* **What you will do**:
Show the lines below that contain the string "tungsten".
============
Machine-learning estimates, not calculations

## wurtzite GaN (P63mc), Cu on Ga's site next to Ga on N's site
estimated HSE06 hybrid DFT results
remark: shallow levels aren't counted
(2+/0) defect level above the top of the valence band: 1.63 eV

Estimated by a model fitted to DFT

{"compound": "dihafnium silicide (211) (I4/mcm) grown on strontium fluoride (111) (Fm-3m)", "method": "surrogate r2SCAN+rVV10", "remark": "this method failed a lab check: work of separation", "work of separation [J/m²]": 0.96}
{"compound": "tungsten carbide (10-10) (P-6m2) grown on zinc gallate (100) (Fd-3m)", "method": "surrogate r2SCAN+rVV10", "remark": "this method failed a lab check: work of separation", "work of separation [J/m²]": 1.8}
Surrogate-model predictions

Calculations on P4/nmm LaSF(001) on Cmce Ba5Sb4(100) with ML-estimated r2SCAN+rVV10 yield a work of separation W_sep of 0.67 J/m^2.

Calculations on aluminum (111) on top of Cd2GeAs4 (001) with ML-estimated r2SCAN+rVV10 (remark: this method failed a lab check: work of separation) yield a work of separation W_sep of 0.84 J/m^2.

Calculations on Y4C5 (110) on top of Pd2Ge (10-10) with ML-estimated r2SCAN+rVV10 yield a work of separation W_sep of 2.78 J/m^2.

With ML-estimated r2SCAN+rVV10, we obtain for silver tetrafluoroaurate (110) on top of strontium telluride (100) a work of separation W_sep of 0.96 J/m^2.

With ML-estimated r2SCAN+rVV10, we obtain for nickel ditelluride (0001) on top of MgAl2C2 (0001) (remark: this method failed a lab check: work of separation) a work of separation W_sep of 0.79 J/m^2.

With ML-estimated r2SCAN+rVV10, we obtain for Pbcn MgTe2O5(001) on P42/nmc HfO2(100) a work of separation W_sep of 0.75 J/m^2.

Calculations on SrHg (110) on top of lanthanum oxysulfide (0001) with ML-estimated r2SCAN+rVV10 (remark: this method failed a lab check: work of separation) yield a work of separation W_sep of 0.69 J/m^2.

With ML-estimated r2SCAN+rVV10, we obtain for P63/mmc Nb2AlC(0001) on P42/mnm Ti2N(210) a work of separation W_sep of 4.63 J/m^2.

Calculations on SrGa2Te4 (010) on top of indium fluoride (10-11) with ML-estimated r2SCAN+rVV10 yield a work of separation W_sep of 0.77 J/m^2.

Calculations on dimolybdenum carbide (111) on top of TbZn (100) with ML-estimated r2SCAN+rVV10 yield a work of separation W_sep of 3.85 J/m^2.

With ML-estimated r2SCAN+rVV10, we obtain for chromia (0001) on top of cubic cadmium sulfide (111)A a work of separation W_sep of 1.01 J/m^2.

With ML-estimated r2SCAN+rVV10, we obtain for silicon (100) on top of KLaO2 (10-14) a work of separation W_sep of 1.64 J/m^2.

With ML-estimated r2SCAN+rVV10, we obtain for P4132 Nb3Al2C(100) on P63/mmc Lu(10-10) a work of separation W_sep of 3.51 J/m^2.

With ML-estimated r2SCAN+rVV10, we obtain for thallium iodide (010) on top of aluminum fluoride (01-12) a work of separation W_sep of 0.24 J/m^2.

With ML-estimated r2SCAN+rVV10, we obtain for Ag(111) on V2O5(001) (shcherbinaite structure) (remark: this method failed a lab check: a work of adhesion's change between two substrates) a work of separation W_sep of 0.82 J/m^2.

Calculations on platinum monogermanide (011) on top of Cu3Au (100) with ML-estimated r2SCAN+rVV10 yield a work of separation W_sep of 2.49 J/m^2.

Calculations on Aea2 Si2CN4(100) on R-3m AgInO2(01-12) with ML-estimated r2SCAN+rVV10 yield a work of separation W_sep of 1.36 J/m^2.

Calculations on bcc tungsten (110) on top of Ti2GaC (0001) with ML-estimated r2SCAN+rVV10 yield a work of separation W_sep of 5.17 J/m^2.

Calculations on the strontium (111)/lithium gallate (010) interface with ML-estimated r2SCAN+rVV10 (remark: this method failed a lab check: a work of adhesion's change between two substrates) yield a work of separation W_sep of 2.02 J/m^2.

With ML-estimated r2SCAN+rVV10, we obtain for zirconium diboride (10-11) on top of Gd2BiO2 (101) a work of separation W_sep of 1.61 J/m^2.

Calculations on V3B2 (201) on top of cubic strontium zirconate (100) with ML-estimated r2SCAN+rVV10 (remark: this method failed a lab check: work of separation) yield a work of separation W_sep of 2.06 J/m^2.

Calculations on Ru5Si3 (110) on top of calcium (110) with ML-estimated r2SCAN+rVV10 yield a work of separation W_sep of 3 J/m^2.

Calculations on lanthanum yttrium oxide (100) on top of strontium disulfide (112) with ML-estimated r2SCAN+rVV10 yield a work of separation W_sep of 1.43 J/m^2.

With ML-estimated r2SCAN+rVV10, we obtain for I4/mmm TiAl3(112) on Fm-3m ZrC(100) a work of separation W_sep of 2.37 J/m^2.

Calculations on V(110) on B-ended ScB2(11−21) (aluminium diboride structure) with ML-estimated r2SCAN+rVV10 (remark: this method has passed no lab check, and failed one on pairs that react) yield a work of separation W_sep of 5.3 J/m^2.

With ML-estimated r2SCAN+rVV10, we obtain for tantalum diantimonide (001) on top of lanthanum nitride (100) (remark: this method failed a lab check: work of separation) a work of separation W_sep of 1.98 J/m^2.

With ML-estimated r2SCAN+rVV10, we obtain for P4/mmm FePd(001) on P4/mmm CoPt(100) a work of separation W_sep of 5.39 J/m^2.

Calculations on the barium (110)/hafnium germanate (001) interface with ML-estimated r2SCAN+rVV10 (remark: this method failed a lab check: a work of adhesion's change between two substrates) yield a work of separation W_sep of 2.53 J/m^2.

Calculations on BaNbO3 (110) on top of iron platinum (101) with ML-estimated r2SCAN+rVV10 yield a work of separation W_sep of 1.32 J/m^2.

With ML-estimated r2SCAN+rVV10, we obtain for dihafnium silicide (001) on top of dititanium oxide (10-10) a work of separation W_sep of 4.19 J/m^2.

With ML-estimated r2SCAN+rVV10, we obtain for rubidium hexachloroplatinate (111) on top of red lead (110) a work of separation W_sep of 0.32 J/m^2.

With ML-estimated r2SCAN+rVV10, we obtain for Pnma ZrGe(010) on P63/mmc Pt2Si3(0001) a work of separation W_sep of 2.83 J/m^2.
============
* **Response**:
{"compound": "tungsten carbide (10-10) (P-6m2) grown on zinc gallate (100) (Fd-3m)", "method": "surrogate r2SCAN+rVV10", "remark": "this method failed a lab check: work of separation", "work of separation [J/m²]": 1.8}
Calculations on bcc tungsten (110) on top of Ti2GaC (0001) with ML-estimated r2SCAN+rVV10 yield a work of separation W_sep of 5.17 J/m^2.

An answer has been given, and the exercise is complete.